### Directions
Please return, with no alterations, the lines below from the very first through the one that contains "Mn7P6O19 (P-1) by".

Segment Open

# Neural-network predictions (not calculations)

Calculations on Si₀.₆Al₀.₄O₁.₀₁₅N₀.₅₂₃ glass with ML-DFT (r2SCAN) (remark: a learned potential made the glass) yield a formation energy per atom (ΔEf) of -2.27 eV per atom.
With ML-DFT (r2SCAN), we obtain for amorphous Si87Al13 oxide (remark: a learned potential made the glass) a formation energy per atom (ΔEf) of -2.93 eV per atom.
Si16SeS31 (C2) by ML-DFT (r2SCAN) → predicted volumetric deformation potential of the energy gap 0.4 eV
Ca2MoSiS6 (P21/c) by ML-r²SCAN+U → predicted volumetric deformation potential of the energy gap 0.9 eV
BaNbCl7 (P21/m) by ML-DFT (r2SCAN) → predicted volumetric deformation potential of the energy gap 0.8 eV
Fe10O13(OH)2Br2 (C2) by ML-r²SCAN+U → predicted volumetric deformation potential of the energy gap 0.5 eV
Mn7P6O19 (P-1) by ML-r²SCAN+U → predicted volumetric deformation potential of the energy gap -0.8 eV
PbFCl-type LaSF by ML-DFT (r2SCAN) → predicted volumetric deformation potential of the energy gap 2.4 eV
HfSn2O6 (P42/mnm) by ML-DFT (r2SCAN) → predicted volumetric deformation potential of the energy gap -9.8 eV
V3Zn2Ag4F18 (P21/c) by ML-r²SCAN+U → predicted volumetric deformation potential of the energy gap 0.8 eV
Mg10Mn2V3O15 (C2) by ML-r²SCAN+U → predicted volumetric deformation potential of the energy gap -5.3 eV
Y2AgInS5 (C2/m) by ML-DFT (r2SCAN) → predicted volumetric deformation potential of the energy gap 0.8 eV
NaHfMg2Sc3TeSe8 (P-1) by ML-r²SCAN+rVV10 → predicted volumetric deformation potential of the energy gap 2.2 eV
Bi2CBr2 (R-3m) by ML-r²SCAN+rVV10 → predicted volumetric deformation potential of the energy gap 2.2 eV
AgGaO(TeO4) (C2/c) by ML-DFT (r2SCAN) → predicted volumetric deformation potential of the energy gap -1.8 eV
C4H10SeSn (P21/c) by ML-DFT (r2SCAN) → predicted volumetric deformation potential of the energy gap -0.3 eV
NaMnO2 (C2/m) by ML-r²SCAN+U → predicted volumetric deformation potential of the energy gap 1.6 eV
Ba2NiIrO6 (Fm-3m) by ML-r²SCAN+U → predicted volumetric deformation potential of the energy gap 0.3 eV
ZnHg2Se3 (Imm2) by ML-r²SCAN+rVV10 → predicted volumetric deformation potential of the energy gap -2.0 eV
RuTiTaO6 (P42nm) by ML-r²SCAN+U → predicted volumetric deformation potential of the energy gap 1.0 eV
LaAgGeTe3 (P21/m) by ML-r²SCAN+rVV10 → predicted volumetric deformation potential of the energy gap 2.0 eV
YInO4 (I41/a) by ML-r²SCAN+U → predicted volumetric deformation potential of the energy gap -4.7 eV
AlV2GaFe4O12 (R-3) by ML-r²SCAN+U → predicted volumetric deformation potential of the energy gap 1.2 eV
Ac4CoO8 (C2/c) by ML-r²SCAN+U → predicted volumetric deformation potential of the energy gap 2.7 eV
Cu2MoSe4 (Fd-3m) by ML-DFT (r2SCAN) → predicted volumetric deformation potential of the energy gap 1.0 eV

Segment Closed

### Solution to the exercise
# Neural-network predictions (not calculations)

Calculations on Si₀.₆Al₀.₄O₁.₀₁₅N₀.₅₂₃ glass with ML-DFT (r2SCAN) (remark: a learned potential made the glass) yield a formation energy per atom (ΔEf) of -2.27 eV per atom.
With ML-DFT (r2SCAN), we obtain for amorphous Si87Al13 oxide (remark: a learned potential made the glass) a formation energy per atom (ΔEf) of -2.93 eV per atom.
Si16SeS31 (C2) by ML-DFT (r2SCAN) → predicted volumetric deformation potential of the energy gap 0.4 eV
Ca2MoSiS6 (P21/c) by ML-r²SCAN+U → predicted volumetric deformation potential of the energy gap 0.9 eV
BaNbCl7 (P21/m) by ML-DFT (r2SCAN) → predicted volumetric deformation potential of the energy gap 0.8 eV
Fe10O13(OH)2Br2 (C2) by ML-r²SCAN+U → predicted volumetric deformation potential of the energy gap 0.5 eV
Mn7P6O19 (P-1) by ML-r²SCAN+U → predicted volumetric deformation potential of the energy gap -0.8 eV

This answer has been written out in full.